- ASSIGNMENT -
Could you restate word for word every line of the records below, from the first one to the one holding "Estimates, from a fitted model"?

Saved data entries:
====

Surrogate-model predictions for materials that may not exist:

ML-HSE06 with spin–orbit coupling run on GaAs–Cd0.875Mg0.125S0.8125Te0.1875 heterointerface on a (110) InP substrate finished: predicted second layer's gap = 1.74 eV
Estimates, from a fitted model

Columns: ML-estimated Young modulus [GPa]; ML-estimated formation enthalpy [eV/atom]
SiC0.937Se0.08B0.015, 357 -0.33
FeNbS4, 78 -0.9
FePt0.85Ni0.15, 220 -0.21
ZrC0.8645N0.0455, 392 -1.1
LiSi2P3, 100 -0.46
AlS, 53 -1.2
Co6Ni16Ge7, 197 -0.26
AlSiFe (Cmcm), 244 -0.36
LiGaSn, 71 -0.26
Nb4B3, 437 -0.71
ScSbO4, 256 -2.7
InSi2, 78 0.09
Ti0.6Zr0.4B2 (P6/mmm, No. 191), 552 -1.1
V0.25Nb0.75C0.88, 450 -0.68
Nb0.76Ni2.24, 230 -0.32
Cr1.36Pt2.64, 315 -0.22
CInOTi3, 234 -1.4
Ti2V2O3N, 262 -2.3
Ni0.08Ag0.92, 96 0.05
Nb0.5Co2.5, 227 -0.11
Mo0.92Rh0.08, 291 0.01
Zr0.97Hf0.03C0.94, 399 -1.1
ScNiAl5, 174 -0.50
DyAgS2, 63 -1.5
BaH6C6O4, 25.2 -0.73
Sc1.8Y0.2O3, 231 -3.9
Ti0.11W0.89 (Im-3m, No. 229), 362 -0.08
Bi2Rh0.95Pd0.05, 100 -0.18
BaMg4Co2N4, 137 -0.69
Ge2V2C3N, 232 -0.16
DyInRu2C, 177 -0.38
O3TbY, 189 -3.9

Compound  Symmetry  Method  Ideal PCE at 0.5 μm absorber thickness (direct transitions only) [%]
NpAsO6  C2/m  ML-r2SCAN shifted to the HSE06 gap  2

Neural-network predictions for possibly hypothetical materials (not simulated directly)

[ML-r²SCAN] YRhCd2 in Cmcm, (130) facet: work function = 3.7 eV
[ML-r2SCAN+D4] Mn in Pnma, (011) surface: work function = 4.0 eV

====

- TASK RESPONSE -
Surrogate-model predictions for materials that may not exist:

ML-HSE06 with spin–orbit coupling run on GaAs–Cd0.875Mg0.125S0.8125Te0.1875 heterointerface on a (110) InP substrate finished: predicted second layer's gap = 1.74 eV
Estimates, from a fitted model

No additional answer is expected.